EXERCISE DETAILS
Word for word, repeat all of the entries.

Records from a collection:
--*--

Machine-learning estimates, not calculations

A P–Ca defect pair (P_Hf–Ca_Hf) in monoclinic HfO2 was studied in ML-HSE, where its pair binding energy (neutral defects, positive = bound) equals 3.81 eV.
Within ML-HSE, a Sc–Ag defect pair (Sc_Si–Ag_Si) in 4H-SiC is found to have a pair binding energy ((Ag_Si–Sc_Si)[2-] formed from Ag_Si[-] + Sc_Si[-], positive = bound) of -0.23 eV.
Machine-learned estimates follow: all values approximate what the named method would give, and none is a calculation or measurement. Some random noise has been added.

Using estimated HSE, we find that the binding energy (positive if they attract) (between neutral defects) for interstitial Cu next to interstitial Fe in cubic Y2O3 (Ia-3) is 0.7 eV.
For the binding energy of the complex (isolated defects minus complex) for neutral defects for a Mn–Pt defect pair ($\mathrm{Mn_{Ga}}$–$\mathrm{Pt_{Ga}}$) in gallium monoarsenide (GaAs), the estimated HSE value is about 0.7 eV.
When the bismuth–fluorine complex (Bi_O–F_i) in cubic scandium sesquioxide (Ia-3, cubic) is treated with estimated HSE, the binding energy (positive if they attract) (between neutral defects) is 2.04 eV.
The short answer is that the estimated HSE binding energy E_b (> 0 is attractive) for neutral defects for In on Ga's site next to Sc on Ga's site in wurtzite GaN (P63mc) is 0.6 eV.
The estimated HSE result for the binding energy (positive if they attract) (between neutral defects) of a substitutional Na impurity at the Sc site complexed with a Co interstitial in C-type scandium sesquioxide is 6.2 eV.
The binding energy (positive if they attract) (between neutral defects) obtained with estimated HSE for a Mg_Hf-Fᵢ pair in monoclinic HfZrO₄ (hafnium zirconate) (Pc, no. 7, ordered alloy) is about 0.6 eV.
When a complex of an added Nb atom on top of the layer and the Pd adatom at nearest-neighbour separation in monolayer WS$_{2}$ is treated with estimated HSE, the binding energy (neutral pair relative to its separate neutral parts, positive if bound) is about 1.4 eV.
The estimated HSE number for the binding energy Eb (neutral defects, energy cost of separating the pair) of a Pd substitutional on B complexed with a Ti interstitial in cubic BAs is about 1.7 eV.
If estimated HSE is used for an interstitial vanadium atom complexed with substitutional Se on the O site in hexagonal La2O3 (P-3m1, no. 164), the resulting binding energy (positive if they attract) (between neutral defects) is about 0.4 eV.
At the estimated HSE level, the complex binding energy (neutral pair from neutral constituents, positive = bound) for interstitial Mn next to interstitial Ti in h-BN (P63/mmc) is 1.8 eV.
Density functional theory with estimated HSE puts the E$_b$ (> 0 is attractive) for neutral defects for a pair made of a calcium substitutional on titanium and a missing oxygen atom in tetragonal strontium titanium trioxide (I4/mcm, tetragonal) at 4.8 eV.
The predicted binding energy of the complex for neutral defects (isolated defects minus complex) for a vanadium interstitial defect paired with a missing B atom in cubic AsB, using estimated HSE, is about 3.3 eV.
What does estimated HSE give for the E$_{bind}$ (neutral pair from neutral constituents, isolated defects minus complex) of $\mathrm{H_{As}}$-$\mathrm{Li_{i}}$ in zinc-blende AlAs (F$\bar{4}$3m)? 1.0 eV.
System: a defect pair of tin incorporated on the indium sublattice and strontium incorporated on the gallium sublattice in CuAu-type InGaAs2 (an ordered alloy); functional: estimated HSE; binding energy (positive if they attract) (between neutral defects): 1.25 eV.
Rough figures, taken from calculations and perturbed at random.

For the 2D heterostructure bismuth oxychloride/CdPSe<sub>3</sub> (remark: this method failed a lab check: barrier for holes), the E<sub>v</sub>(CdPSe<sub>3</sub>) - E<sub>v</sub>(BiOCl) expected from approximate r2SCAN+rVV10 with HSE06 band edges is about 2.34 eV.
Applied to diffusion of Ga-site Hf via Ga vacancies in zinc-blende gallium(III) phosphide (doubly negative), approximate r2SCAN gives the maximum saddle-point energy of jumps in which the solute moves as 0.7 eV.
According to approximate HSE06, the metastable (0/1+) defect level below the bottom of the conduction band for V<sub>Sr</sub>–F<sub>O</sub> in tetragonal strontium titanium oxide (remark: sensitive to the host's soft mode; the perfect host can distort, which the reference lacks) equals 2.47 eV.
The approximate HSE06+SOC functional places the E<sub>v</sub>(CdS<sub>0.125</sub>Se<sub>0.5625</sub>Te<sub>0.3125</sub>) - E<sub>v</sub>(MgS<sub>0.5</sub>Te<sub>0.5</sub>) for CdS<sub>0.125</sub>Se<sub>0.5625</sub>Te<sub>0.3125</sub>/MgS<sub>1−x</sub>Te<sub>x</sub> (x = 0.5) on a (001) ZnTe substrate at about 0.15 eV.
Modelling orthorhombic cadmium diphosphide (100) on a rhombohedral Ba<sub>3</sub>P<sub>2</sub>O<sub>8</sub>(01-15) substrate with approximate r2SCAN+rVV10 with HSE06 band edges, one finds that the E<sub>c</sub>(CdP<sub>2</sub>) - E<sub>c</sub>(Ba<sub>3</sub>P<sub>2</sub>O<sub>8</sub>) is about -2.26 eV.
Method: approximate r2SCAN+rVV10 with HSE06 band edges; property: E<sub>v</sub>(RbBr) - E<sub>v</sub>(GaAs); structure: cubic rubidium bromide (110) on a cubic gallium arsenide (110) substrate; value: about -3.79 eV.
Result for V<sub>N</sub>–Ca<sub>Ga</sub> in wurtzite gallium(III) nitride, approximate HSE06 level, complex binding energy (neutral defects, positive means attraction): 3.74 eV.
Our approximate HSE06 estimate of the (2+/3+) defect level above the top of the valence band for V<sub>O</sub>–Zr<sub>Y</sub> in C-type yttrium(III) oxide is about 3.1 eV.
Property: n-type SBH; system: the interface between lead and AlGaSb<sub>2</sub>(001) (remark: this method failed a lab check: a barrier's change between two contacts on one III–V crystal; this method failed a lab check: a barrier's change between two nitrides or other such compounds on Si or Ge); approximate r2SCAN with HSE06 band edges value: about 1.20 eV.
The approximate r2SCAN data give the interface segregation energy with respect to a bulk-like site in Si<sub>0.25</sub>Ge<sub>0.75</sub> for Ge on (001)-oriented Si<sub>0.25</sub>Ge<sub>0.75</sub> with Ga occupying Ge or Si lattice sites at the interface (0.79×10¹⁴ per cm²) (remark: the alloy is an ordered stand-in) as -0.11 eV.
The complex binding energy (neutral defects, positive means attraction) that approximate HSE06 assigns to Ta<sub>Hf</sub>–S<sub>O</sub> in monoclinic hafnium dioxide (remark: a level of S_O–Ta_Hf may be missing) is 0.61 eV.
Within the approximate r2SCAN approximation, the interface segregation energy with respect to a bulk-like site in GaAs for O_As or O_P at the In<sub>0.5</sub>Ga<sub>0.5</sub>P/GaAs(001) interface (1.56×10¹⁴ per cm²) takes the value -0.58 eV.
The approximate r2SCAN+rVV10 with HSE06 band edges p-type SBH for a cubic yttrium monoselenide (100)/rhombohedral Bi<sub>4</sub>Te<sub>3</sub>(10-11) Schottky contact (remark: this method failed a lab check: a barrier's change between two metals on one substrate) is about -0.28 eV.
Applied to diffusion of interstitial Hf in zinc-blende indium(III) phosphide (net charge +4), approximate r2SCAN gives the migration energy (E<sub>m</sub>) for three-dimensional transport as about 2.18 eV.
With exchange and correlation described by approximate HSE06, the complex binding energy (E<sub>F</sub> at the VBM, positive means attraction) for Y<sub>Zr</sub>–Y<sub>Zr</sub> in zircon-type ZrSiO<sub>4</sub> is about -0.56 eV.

--*--

WRITTEN RESPONSE
Machine-learning estimates, not calculations

A P–Ca defect pair (P_Hf–Ca_Hf) in monoclinic HfO2 was studied in ML-HSE, where its pair binding energy (neutral defects, positive = bound) equals 3.81 eV.
Within ML-HSE, a Sc–Ag defect pair (Sc_Si–Ag_Si) in 4H-SiC is found to have a pair binding energy ((Ag_Si–Sc_Si)[2-] formed from Ag_Si[-] + Sc_Si[-], positive = bound) of -0.23 eV.
Machine-learned estimates follow: all values approximate what the named method would give, and none is a calculation or measurement. Some random noise has been added.

Using estimated HSE, we find that the binding energy (positive if they attract) (between neutral defects) for interstitial Cu next to interstitial Fe in cubic Y2O3 (Ia-3) is 0.7 eV.
For the binding energy of the complex (isolated defects minus complex) for neutral defects for a Mn–Pt defect pair ($\mathrm{Mn_{Ga}}$–$\mathrm{Pt_{Ga}}$) in gallium monoarsenide (GaAs), the estimated HSE value is about 0.7 eV.
When the bismuth–fluorine complex (Bi_O–F_i) in cubic scandium sesquioxide (Ia-3, cubic) is treated with estimated HSE, the binding energy (positive if they attract) (between neutral defects) is 2.04 eV.
The short answer is that the estimated HSE binding energy E_b (> 0 is attractive) for neutral defects for In on Ga's site next to Sc on Ga's site in wurtzite GaN (P63mc) is 0.6 eV.
The estimated HSE result for the binding energy (positive if they attract) (between neutral defects) of a substitutional Na impurity at the Sc site complexed with a Co interstitial in C-type scandium sesquioxide is 6.2 eV.
The binding energy (positive if they attract) (between neutral defects) obtained with estimated HSE for a Mg_Hf-Fᵢ pair in monoclinic HfZrO₄ (hafnium zirconate) (Pc, no. 7, ordered alloy) is about 0.6 eV.
When a complex of an added Nb atom on top of the layer and the Pd adatom at nearest-neighbour separation in monolayer WS$_{2}$ is treated with estimated HSE, the binding energy (neutral pair relative to its separate neutral parts, positive if bound) is about 1.4 eV.
The estimated HSE number for the binding energy Eb (neutral defects, energy cost of separating the pair) of a Pd substitutional on B complexed with a Ti interstitial in cubic BAs is about 1.7 eV.
If estimated HSE is used for an interstitial vanadium atom complexed with substitutional Se on the O site in hexagonal La2O3 (P-3m1, no. 164), the resulting binding energy (positive if they attract) (between neutral defects) is about 0.4 eV.
At the estimated HSE level, the complex binding energy (neutral pair from neutral constituents, positive = bound) for interstitial Mn next to interstitial Ti in h-BN (P63/mmc) is 1.8 eV.
Density functional theory with estimated HSE puts the E$_b$ (> 0 is attractive) for neutral defects for a pair made of a calcium substitutional on titanium and a missing oxygen atom in tetragonal strontium titanium trioxide (I4/mcm, tetragonal) at 4.8 eV.
The predicted binding energy of the complex for neutral defects (isolated defects minus complex) for a vanadium interstitial defect paired with a missing B atom in cubic AsB, using estimated HSE, is about 3.3 eV.
What does estimated HSE give for the E$_{bind}$ (neutral pair from neutral constituents, isolated defects minus complex) of $\mathrm{H_{As}}$-$\mathrm{Li_{i}}$ in zinc-blende AlAs (F$\bar{4}$3m)? 1.0 eV.
System: a defect pair of tin incorporated on the indium sublattice and strontium incorporated on the gallium sublattice in CuAu-type InGaAs2 (an ordered alloy); functional: estimated HSE; binding energy (positive if they attract) (between neutral defects): 1.25 eV.
Rough figures, taken from calculations and perturbed at random.

For the 2D heterostructure bismuth oxychloride/CdPSe<sub>3</sub> (remark: this method failed a lab check: barrier for holes), the E<sub>v</sub>(CdPSe<sub>3</sub>) - E<sub>v</sub>(BiOCl) expected from approximate r2SCAN+rVV10 with HSE06 band edges is about 2.34 eV.
Applied to diffusion of Ga-site Hf via Ga vacancies in zinc-blende gallium(III) phosphide (doubly negative), approximate r2SCAN gives the maximum saddle-point energy of jumps in which the solute moves as 0.7 eV.
According to approximate HSE06, the metastable (0/1+) defect level below the bottom of the conduction band for V<sub>Sr</sub>–F<sub>O</sub> in tetragonal strontium titanium oxide (remark: sensitive to the host's soft mode; the perfect host can distort, which the reference lacks) equals 2.47 eV.
The approximate HSE06+SOC functional places the E<sub>v</sub>(CdS<sub>0.125</sub>Se<sub>0.5625</sub>Te<sub>0.3125</sub>) - E<sub>v</sub>(MgS<sub>0.5</sub>Te<sub>0.5</sub>) for CdS<sub>0.125</sub>Se<sub>0.5625</sub>Te<sub>0.3125</sub>/MgS<sub>1−x</sub>Te<sub>x</sub> (x = 0.5) on a (001) ZnTe substrate at about 0.15 eV.
Modelling orthorhombic cadmium diphosphide (100) on a rhombohedral Ba<sub>3</sub>P<sub>2</sub>O<sub>8</sub>(01-15) substrate with approximate r2SCAN+rVV10 with HSE06 band edges, one finds that the E<sub>c</sub>(CdP<sub>2</sub>) - E<sub>c</sub>(Ba<sub>3</sub>P<sub>2</sub>O<sub>8</sub>) is about -2.26 eV.
Method: approximate r2SCAN+rVV10 with HSE06 band edges; property: E<sub>v</sub>(RbBr) - E<sub>v</sub>(GaAs); structure: cubic rubidium bromide (110) on a cubic gallium arsenide (110) substrate; value: about -3.79 eV.
Result for V<sub>N</sub>–Ca<sub>Ga</sub> in wurtzite gallium(III) nitride, approximate HSE06 level, complex binding energy (neutral defects, positive means attraction): 3.74 eV.
Our approximate HSE06 estimate of the (2+/3+) defect level above the top of the valence band for V<sub>O</sub>–Zr<sub>Y</sub> in C-type yttrium(III) oxide is about 3.1 eV.
Property: n-type SBH; system: the interface between lead and AlGaSb<sub>2</sub>(001) (remark: this method failed a lab check: a barrier's change between two contacts on one III–V crystal; this method failed a lab check: a barrier's change between two nitrides or other such compounds on Si or Ge); approximate r2SCAN with HSE06 band edges value: about 1.20 eV.
The approximate r2SCAN data give the interface segregation energy with respect to a bulk-like site in Si<sub>0.25</sub>Ge<sub>0.75</sub> for Ge on (001)-oriented Si<sub>0.25</sub>Ge<sub>0.75</sub> with Ga occupying Ge or Si lattice sites at the interface (0.79×10¹⁴ per cm²) (remark: the alloy is an ordered stand-in) as -0.11 eV.
The complex binding energy (neutral defects, positive means attraction) that approximate HSE06 assigns to Ta<sub>Hf</sub>–S<sub>O</sub> in monoclinic hafnium dioxide (remark: a level of S_O–Ta_Hf may be missing) is 0.61 eV.
Within the approximate r2SCAN approximation, the interface segregation energy with respect to a bulk-like site in GaAs for O_As or O_P at the In<sub>0.5</sub>Ga<sub>0.5</sub>P/GaAs(001) interface (1.56×10¹⁴ per cm²) takes the value -0.58 eV.
The approximate r2SCAN+rVV10 with HSE06 band edges p-type SBH for a cubic yttrium monoselenide (100)/rhombohedral Bi<sub>4</sub>Te<sub>3</sub>(10-11) Schottky contact (remark: this method failed a lab check: a barrier's change between two metals on one substrate) is about -0.28 eV.
Applied to diffusion of interstitial Hf in zinc-blende indium(III) phosphide (net charge +4), approximate r2SCAN gives the migration energy (E<sub>m</sub>) for three-dimensional transport as about 2.18 eV.
With exchange and correlation described by approximate HSE06, the complex binding energy (E<sub>F</sub> at the VBM, positive means attraction) for Y<sub>Zr</sub>–Y<sub>Zr</sub> in zircon-type ZrSiO<sub>4</sub> is about -0.56 eV.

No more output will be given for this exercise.